= Work item =
Return the data below exactly, but only from the line containing "orthorhombic ordered Hf0.8Ti1.2GaO" through the line containing "orthorhombic Sr2GeO4 in", with both of those lines included.

= Data for analysis =
- - - -

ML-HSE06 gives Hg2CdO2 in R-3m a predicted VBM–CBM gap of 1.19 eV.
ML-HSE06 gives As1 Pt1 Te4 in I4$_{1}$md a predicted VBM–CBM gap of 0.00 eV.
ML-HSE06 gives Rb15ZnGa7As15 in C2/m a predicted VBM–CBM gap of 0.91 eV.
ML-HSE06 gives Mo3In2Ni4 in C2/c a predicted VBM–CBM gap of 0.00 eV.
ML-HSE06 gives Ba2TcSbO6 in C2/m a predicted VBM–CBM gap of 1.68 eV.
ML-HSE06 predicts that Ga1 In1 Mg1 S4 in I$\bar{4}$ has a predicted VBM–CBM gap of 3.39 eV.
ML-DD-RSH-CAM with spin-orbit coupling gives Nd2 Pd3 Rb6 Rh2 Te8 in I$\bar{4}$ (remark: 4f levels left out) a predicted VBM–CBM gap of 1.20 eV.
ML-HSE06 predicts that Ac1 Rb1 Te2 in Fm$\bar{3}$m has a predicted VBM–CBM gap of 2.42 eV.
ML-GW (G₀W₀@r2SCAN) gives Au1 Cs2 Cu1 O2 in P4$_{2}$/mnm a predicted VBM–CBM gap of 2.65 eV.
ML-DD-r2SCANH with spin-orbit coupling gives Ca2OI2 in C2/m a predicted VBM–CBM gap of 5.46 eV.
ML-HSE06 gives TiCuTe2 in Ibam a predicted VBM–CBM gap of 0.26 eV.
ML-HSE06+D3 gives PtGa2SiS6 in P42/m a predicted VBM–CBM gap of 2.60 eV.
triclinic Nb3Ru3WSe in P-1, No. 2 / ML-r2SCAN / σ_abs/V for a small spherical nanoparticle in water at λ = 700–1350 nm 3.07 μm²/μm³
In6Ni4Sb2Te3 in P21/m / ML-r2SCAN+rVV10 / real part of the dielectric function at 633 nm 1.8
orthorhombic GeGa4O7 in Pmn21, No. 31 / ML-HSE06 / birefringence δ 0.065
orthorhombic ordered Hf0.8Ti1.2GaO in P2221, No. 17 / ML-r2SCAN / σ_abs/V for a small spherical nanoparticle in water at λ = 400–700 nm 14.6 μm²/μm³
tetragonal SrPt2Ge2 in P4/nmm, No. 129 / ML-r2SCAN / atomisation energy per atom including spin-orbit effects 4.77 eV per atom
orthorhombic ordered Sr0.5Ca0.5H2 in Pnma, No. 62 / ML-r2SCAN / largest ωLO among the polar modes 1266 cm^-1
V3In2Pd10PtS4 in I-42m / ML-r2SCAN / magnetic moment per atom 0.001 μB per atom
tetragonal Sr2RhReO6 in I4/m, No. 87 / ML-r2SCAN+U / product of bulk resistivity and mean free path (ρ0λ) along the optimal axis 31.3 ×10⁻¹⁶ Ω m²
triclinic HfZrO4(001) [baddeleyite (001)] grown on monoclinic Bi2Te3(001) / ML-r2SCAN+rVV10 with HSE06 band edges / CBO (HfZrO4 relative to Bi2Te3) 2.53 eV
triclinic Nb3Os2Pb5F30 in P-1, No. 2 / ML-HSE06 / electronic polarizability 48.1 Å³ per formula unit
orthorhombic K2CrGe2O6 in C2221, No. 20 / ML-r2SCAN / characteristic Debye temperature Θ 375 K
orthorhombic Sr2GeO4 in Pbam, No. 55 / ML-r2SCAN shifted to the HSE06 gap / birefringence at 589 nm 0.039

- - - -

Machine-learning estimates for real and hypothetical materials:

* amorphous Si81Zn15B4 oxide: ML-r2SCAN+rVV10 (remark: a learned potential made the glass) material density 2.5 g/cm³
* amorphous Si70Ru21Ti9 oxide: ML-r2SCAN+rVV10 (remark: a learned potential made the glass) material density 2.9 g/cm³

- - - -

= Result for this exercise =
orthorhombic ordered Hf0.8Ti1.2GaO in P2221, No. 17 / ML-r2SCAN / σ_abs/V for a small spherical nanoparticle in water at λ = 400–700 nm 14.6 μm²/μm³
tetragonal SrPt2Ge2 in P4/nmm, No. 129 / ML-r2SCAN / atomisation energy per atom including spin-orbit effects 4.77 eV per atom
orthorhombic ordered Sr0.5Ca0.5H2 in Pnma, No. 62 / ML-r2SCAN / largest ωLO among the polar modes 1266 cm^-1
V3In2Pd10PtS4 in I-42m / ML-r2SCAN / magnetic moment per atom 0.001 μB per atom
tetragonal Sr2RhReO6 in I4/m, No. 87 / ML-r2SCAN+U / product of bulk resistivity and mean free path (ρ0λ) along the optimal axis 31.3 ×10⁻¹⁶ Ω m²
triclinic HfZrO4(001) [baddeleyite (001)] grown on monoclinic Bi2Te3(001) / ML-r2SCAN+rVV10 with HSE06 band edges / CBO (HfZrO4 relative to Bi2Te3) 2.53 eV
triclinic Nb3Os2Pb5F30 in P-1, No. 2 / ML-HSE06 / electronic polarizability 48.1 Å³ per formula unit
orthorhombic K2CrGe2O6 in C2221, No. 20 / ML-r2SCAN / characteristic Debye temperature Θ 375 K
orthorhombic Sr2GeO4 in Pbam, No. 55 / ML-r2SCAN shifted to the HSE06 gap / birefringence at 589 nm 0.039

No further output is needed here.